**TASK ITEM**
Using the data below, copy each line that includes the word "hexagonal".

** DATASET ENTRIES follows **

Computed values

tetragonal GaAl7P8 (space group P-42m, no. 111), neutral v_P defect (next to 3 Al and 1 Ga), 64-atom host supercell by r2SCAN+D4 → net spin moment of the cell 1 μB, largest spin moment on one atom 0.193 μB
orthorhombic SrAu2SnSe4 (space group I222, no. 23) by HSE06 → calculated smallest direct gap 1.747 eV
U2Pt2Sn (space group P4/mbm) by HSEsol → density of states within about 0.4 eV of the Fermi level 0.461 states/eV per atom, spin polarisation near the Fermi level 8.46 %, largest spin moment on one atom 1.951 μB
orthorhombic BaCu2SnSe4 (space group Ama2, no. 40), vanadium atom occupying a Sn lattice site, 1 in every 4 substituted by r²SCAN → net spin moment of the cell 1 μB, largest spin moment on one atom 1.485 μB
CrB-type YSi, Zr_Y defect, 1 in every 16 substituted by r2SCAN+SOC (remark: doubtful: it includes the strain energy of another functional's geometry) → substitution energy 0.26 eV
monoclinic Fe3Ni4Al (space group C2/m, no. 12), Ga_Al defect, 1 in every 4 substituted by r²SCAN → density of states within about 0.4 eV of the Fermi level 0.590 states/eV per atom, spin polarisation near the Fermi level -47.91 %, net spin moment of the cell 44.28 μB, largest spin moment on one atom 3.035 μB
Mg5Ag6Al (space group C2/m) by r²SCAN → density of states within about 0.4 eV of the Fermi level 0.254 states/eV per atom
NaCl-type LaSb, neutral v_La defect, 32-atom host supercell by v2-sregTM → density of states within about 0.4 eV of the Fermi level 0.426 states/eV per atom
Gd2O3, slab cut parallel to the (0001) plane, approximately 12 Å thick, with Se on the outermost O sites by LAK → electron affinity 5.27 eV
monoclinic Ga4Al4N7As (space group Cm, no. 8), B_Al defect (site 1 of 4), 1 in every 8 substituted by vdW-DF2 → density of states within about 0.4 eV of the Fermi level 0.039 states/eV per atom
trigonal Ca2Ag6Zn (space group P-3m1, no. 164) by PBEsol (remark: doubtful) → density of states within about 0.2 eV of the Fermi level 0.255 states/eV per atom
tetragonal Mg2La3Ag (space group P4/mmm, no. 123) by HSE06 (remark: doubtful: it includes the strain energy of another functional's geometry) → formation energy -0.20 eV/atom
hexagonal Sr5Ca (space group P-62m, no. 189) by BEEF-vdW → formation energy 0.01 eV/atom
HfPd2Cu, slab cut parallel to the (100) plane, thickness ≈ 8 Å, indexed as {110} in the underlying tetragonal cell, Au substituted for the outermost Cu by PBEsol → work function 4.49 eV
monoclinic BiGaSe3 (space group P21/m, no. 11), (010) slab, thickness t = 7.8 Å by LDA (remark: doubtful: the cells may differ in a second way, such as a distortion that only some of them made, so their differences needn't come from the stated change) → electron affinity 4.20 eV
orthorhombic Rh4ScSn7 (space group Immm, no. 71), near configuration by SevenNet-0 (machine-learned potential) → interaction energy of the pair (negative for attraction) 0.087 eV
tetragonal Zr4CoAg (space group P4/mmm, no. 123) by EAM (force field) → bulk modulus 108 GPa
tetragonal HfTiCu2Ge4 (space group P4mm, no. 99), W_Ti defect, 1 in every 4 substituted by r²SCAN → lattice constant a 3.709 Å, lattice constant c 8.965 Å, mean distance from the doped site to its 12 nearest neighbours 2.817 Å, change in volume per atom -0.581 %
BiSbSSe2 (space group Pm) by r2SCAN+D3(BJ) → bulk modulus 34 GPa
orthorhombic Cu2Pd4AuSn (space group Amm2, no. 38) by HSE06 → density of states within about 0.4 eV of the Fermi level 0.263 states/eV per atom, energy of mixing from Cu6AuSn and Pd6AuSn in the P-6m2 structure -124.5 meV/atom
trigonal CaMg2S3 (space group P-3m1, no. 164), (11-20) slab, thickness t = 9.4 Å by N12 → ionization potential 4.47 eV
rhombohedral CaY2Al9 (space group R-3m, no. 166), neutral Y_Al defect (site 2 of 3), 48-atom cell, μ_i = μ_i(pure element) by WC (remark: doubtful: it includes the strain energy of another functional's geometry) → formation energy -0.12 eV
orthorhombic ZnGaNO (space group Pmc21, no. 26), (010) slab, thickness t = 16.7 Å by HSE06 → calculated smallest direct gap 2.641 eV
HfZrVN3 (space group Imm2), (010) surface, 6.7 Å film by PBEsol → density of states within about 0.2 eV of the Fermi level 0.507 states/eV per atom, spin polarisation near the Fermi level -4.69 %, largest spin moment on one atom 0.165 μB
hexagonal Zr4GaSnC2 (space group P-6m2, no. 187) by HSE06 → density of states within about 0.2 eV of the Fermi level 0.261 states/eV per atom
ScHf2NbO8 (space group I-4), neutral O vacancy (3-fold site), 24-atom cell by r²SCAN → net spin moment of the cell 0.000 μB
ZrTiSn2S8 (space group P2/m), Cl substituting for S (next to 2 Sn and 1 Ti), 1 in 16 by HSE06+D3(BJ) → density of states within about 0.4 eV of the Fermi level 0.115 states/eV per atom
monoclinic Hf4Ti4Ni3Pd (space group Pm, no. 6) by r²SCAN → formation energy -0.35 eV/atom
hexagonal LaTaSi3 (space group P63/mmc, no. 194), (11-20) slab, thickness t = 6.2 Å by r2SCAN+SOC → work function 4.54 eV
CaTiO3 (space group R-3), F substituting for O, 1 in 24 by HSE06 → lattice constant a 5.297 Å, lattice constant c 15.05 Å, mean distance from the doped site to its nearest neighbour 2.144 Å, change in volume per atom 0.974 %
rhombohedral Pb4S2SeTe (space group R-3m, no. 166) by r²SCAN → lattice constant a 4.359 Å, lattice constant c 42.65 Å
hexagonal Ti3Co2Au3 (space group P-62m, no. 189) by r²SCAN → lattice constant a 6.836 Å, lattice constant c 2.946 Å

** End of DATASET ENTRIES **
** DATASET ENTRIES follows **

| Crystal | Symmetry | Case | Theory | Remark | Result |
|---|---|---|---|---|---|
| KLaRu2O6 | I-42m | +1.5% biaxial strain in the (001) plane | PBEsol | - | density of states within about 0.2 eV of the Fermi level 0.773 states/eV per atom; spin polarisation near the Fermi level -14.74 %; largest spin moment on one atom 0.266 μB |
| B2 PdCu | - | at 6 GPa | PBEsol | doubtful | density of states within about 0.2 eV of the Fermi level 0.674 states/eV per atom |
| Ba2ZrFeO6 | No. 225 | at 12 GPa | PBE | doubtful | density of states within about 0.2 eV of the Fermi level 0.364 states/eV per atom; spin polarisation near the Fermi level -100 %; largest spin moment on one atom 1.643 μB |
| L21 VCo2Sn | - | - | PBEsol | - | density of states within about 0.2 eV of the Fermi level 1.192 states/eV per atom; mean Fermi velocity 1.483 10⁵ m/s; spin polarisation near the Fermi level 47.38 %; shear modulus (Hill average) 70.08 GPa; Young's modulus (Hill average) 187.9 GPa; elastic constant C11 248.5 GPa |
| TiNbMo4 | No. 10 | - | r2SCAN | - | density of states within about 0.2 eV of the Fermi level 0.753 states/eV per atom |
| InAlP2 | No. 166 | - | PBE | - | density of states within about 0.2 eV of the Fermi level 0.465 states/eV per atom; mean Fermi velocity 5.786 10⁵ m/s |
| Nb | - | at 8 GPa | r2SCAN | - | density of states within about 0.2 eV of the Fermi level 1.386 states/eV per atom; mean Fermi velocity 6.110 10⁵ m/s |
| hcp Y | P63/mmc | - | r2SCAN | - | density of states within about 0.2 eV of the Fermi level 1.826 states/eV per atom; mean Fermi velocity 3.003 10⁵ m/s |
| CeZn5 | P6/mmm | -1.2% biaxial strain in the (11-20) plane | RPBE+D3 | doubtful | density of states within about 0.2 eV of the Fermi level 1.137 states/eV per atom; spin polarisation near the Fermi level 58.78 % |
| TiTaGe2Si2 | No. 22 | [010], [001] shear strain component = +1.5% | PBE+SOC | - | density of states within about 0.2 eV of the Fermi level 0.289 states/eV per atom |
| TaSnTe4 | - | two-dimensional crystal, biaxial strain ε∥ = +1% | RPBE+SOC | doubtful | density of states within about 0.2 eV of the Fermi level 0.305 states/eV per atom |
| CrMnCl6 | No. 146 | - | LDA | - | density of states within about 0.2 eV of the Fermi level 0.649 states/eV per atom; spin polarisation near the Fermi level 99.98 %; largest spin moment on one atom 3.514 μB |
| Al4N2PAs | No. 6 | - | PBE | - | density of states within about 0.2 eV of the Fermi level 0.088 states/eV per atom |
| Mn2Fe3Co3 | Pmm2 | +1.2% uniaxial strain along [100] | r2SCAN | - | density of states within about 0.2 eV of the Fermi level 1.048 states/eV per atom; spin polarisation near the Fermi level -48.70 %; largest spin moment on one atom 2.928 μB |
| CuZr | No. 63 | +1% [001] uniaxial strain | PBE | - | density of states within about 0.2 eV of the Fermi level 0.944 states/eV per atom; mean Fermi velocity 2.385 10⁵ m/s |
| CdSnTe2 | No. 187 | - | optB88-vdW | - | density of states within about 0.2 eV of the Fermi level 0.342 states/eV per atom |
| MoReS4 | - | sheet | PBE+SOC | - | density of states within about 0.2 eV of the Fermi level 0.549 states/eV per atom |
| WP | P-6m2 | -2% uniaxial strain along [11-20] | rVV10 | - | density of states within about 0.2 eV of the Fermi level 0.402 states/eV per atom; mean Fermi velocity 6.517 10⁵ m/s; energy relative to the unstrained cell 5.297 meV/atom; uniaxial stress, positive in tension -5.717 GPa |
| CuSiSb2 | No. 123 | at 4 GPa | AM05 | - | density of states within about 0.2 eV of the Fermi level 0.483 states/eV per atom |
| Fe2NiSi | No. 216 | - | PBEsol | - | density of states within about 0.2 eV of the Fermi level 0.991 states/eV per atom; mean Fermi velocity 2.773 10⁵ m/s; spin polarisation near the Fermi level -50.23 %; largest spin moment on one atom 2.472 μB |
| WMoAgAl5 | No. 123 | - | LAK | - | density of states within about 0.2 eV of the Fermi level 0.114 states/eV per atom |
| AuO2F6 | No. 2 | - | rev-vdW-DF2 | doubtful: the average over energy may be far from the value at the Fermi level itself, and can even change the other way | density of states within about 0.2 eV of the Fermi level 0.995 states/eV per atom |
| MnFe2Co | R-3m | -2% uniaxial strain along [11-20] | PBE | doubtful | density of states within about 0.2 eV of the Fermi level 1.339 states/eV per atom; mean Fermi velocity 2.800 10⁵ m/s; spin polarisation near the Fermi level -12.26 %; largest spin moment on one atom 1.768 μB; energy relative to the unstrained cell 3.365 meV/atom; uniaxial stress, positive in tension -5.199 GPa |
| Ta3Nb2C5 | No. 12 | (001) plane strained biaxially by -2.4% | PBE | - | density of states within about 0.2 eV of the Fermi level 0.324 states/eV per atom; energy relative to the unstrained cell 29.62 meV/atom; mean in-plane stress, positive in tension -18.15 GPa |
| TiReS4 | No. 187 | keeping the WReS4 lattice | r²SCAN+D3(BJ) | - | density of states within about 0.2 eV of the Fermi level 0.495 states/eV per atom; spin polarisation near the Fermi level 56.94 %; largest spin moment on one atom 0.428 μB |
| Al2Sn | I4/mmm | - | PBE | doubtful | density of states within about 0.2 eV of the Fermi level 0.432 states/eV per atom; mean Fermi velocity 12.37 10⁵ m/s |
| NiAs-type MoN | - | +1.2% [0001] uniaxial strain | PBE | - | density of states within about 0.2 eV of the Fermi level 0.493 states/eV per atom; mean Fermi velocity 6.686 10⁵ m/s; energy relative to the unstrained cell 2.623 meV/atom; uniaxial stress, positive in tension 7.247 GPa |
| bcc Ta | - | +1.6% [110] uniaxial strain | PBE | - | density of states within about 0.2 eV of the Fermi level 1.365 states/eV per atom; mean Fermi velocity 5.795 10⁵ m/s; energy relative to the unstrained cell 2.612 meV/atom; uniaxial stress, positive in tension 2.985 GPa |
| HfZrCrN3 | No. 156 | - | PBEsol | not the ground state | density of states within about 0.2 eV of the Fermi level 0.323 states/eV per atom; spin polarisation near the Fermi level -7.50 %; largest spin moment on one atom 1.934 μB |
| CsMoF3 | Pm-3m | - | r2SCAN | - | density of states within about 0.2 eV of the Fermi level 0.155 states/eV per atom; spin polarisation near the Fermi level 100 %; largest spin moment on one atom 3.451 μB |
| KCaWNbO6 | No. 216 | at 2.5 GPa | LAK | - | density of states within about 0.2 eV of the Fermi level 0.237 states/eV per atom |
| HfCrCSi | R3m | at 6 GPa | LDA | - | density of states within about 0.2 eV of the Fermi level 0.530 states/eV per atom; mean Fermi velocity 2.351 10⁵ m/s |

** End of DATASET ENTRIES **

**OUTPUT FOR THIS EXERCISE**
hexagonal Sr5Ca (space group P-62m, no. 189) by BEEF-vdW → formation energy 0.01 eV/atom
hexagonal Zr4GaSnC2 (space group P-6m2, no. 187) by HSE06 → density of states within about 0.2 eV of the Fermi level 0.261 states/eV per atom
hexagonal LaTaSi3 (space group P63/mmc, no. 194), (11-20) slab, thickness t = 6.2 Å by r2SCAN+SOC → work function 4.54 eV
hexagonal Ti3Co2Au3 (space group P-62m, no. 189) by r²SCAN → lattice constant a 6.836 Å, lattice constant c 2.946 Å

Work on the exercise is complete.